**TASK TO COMPLETE**
Find the line containing "Calculations on the Ta<sub>2</sub>Se<sub>3</sub>(10-1)" in the entries below. Restate it and each line after it, word for word, up to and including the line containing "Calculations on the VB<sub>2</sub>(10-12)".

**ENTRIES SHOWN**

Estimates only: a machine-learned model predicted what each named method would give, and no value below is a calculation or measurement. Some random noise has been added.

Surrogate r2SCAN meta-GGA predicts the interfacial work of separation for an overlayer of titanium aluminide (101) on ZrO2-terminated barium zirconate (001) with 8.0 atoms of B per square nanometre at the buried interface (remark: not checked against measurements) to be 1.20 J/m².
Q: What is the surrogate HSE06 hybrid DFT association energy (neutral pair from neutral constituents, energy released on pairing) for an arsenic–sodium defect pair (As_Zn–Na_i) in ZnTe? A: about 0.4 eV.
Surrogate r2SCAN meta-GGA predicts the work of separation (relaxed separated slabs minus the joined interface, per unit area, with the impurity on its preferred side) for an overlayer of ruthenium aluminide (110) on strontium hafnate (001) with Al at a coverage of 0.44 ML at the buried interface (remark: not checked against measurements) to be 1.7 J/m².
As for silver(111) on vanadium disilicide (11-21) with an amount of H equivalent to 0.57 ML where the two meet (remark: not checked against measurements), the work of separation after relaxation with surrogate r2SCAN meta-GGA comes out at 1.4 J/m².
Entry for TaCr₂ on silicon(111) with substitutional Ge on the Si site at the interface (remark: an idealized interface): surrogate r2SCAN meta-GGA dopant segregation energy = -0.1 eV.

...

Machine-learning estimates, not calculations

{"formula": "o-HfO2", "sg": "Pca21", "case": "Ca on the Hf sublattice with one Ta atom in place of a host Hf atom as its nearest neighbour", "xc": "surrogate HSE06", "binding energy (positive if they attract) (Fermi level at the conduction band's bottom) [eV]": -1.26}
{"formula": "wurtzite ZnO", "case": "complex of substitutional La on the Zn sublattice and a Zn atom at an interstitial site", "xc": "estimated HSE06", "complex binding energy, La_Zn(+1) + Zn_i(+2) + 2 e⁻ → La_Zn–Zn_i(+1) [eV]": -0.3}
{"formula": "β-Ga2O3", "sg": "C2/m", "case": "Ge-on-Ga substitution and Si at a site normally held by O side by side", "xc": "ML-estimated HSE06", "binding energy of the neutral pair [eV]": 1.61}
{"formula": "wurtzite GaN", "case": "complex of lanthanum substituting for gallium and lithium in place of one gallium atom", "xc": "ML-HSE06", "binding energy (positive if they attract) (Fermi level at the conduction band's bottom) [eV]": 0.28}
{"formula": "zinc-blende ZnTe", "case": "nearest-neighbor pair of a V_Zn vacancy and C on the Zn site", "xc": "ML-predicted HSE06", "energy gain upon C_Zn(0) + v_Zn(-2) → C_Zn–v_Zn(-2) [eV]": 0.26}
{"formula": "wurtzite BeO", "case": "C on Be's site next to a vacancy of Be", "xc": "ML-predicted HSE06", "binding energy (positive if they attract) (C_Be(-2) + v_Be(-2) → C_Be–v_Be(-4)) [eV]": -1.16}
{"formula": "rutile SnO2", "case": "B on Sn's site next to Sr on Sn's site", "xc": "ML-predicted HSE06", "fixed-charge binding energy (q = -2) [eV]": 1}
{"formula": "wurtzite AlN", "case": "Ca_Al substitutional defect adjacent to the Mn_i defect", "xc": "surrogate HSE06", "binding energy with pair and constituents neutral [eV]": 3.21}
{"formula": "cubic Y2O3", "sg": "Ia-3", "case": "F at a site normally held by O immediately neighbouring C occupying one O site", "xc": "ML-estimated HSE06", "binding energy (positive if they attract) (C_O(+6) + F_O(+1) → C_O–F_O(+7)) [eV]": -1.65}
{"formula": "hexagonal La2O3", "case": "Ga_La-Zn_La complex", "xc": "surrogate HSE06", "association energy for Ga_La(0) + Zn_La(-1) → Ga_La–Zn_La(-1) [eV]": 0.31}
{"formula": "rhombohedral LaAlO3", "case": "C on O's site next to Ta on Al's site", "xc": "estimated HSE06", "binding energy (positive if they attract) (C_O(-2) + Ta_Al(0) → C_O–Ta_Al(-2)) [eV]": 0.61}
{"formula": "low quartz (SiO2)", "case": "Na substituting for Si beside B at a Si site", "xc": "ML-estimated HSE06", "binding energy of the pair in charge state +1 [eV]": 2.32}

* * *

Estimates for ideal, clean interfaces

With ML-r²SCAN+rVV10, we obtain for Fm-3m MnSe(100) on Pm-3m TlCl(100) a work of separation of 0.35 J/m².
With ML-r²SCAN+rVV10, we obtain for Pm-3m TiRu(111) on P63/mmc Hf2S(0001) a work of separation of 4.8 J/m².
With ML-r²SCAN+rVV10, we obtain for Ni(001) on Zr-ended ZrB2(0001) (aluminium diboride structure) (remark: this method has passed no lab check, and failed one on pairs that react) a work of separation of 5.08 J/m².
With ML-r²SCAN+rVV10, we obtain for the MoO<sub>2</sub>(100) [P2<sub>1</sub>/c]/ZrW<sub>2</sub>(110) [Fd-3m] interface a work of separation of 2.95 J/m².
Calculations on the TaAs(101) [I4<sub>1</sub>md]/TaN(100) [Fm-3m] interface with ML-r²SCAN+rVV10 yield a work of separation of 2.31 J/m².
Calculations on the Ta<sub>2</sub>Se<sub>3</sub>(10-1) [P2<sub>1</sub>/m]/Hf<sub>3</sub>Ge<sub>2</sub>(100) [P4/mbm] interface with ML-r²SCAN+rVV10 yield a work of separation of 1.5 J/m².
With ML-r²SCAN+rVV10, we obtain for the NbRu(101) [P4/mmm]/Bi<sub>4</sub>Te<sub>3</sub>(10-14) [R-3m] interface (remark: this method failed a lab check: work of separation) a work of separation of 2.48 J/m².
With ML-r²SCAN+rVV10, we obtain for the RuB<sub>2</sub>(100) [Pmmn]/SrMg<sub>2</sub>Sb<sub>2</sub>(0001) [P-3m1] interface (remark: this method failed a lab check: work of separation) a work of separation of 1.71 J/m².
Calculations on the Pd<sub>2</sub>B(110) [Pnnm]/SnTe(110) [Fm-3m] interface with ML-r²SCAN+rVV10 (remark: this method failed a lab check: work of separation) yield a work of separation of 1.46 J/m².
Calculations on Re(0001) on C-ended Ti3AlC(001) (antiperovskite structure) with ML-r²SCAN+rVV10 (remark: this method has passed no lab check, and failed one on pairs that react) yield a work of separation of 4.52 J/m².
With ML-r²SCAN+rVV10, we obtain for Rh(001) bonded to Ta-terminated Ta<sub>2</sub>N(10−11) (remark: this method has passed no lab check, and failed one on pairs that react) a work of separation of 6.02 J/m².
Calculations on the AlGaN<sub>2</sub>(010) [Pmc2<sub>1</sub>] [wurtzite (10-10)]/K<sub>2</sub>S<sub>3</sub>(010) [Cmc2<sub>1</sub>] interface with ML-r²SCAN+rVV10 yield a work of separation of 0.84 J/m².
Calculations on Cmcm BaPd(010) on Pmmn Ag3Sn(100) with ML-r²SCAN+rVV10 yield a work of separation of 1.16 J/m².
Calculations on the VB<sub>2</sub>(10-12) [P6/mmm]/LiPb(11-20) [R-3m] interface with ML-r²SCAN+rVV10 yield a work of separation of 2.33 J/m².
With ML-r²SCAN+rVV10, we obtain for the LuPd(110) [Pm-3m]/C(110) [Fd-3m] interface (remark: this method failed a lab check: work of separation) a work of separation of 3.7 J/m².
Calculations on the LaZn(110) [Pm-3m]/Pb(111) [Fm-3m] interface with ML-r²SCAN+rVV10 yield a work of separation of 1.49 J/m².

**WRITTEN RESPONSE**
Calculations on the Ta<sub>2</sub>Se<sub>3</sub>(10-1) [P2<sub>1</sub>/m]/Hf<sub>3</sub>Ge<sub>2</sub>(100) [P4/mbm] interface with ML-r²SCAN+rVV10 yield a work of separation of 1.5 J/m².
With ML-r²SCAN+rVV10, we obtain for the NbRu(101) [P4/mmm]/Bi<sub>4</sub>Te<sub>3</sub>(10-14) [R-3m] interface (remark: this method failed a lab check: work of separation) a work of separation of 2.48 J/m².
With ML-r²SCAN+rVV10, we obtain for the RuB<sub>2</sub>(100) [Pmmn]/SrMg<sub>2</sub>Sb<sub>2</sub>(0001) [P-3m1] interface (remark: this method failed a lab check: work of separation) a work of separation of 1.71 J/m².
Calculations on the Pd<sub>2</sub>B(110) [Pnnm]/SnTe(110) [Fm-3m] interface with ML-r²SCAN+rVV10 (remark: this method failed a lab check: work of separation) yield a work of separation of 1.46 J/m².
Calculations on Re(0001) on C-ended Ti3AlC(001) (antiperovskite structure) with ML-r²SCAN+rVV10 (remark: this method has passed no lab check, and failed one on pairs that react) yield a work of separation of 4.52 J/m².
With ML-r²SCAN+rVV10, we obtain for Rh(001) bonded to Ta-terminated Ta<sub>2</sub>N(10−11) (remark: this method has passed no lab check, and failed one on pairs that react) a work of separation of 6.02 J/m².
Calculations on the AlGaN<sub>2</sub>(010) [Pmc2<sub>1</sub>] [wurtzite (10-10)]/K<sub>2</sub>S<sub>3</sub>(010) [Cmc2<sub>1</sub>] interface with ML-r²SCAN+rVV10 yield a work of separation of 0.84 J/m².
Calculations on Cmcm BaPd(010) on Pmmn Ag3Sn(100) with ML-r²SCAN+rVV10 yield a work of separation of 1.16 J/m².
Calculations on the VB<sub>2</sub>(10-12) [P6/mmm]/LiPb(11-20) [R-3m] interface with ML-r²SCAN+rVV10 yield a work of separation of 2.33 J/m².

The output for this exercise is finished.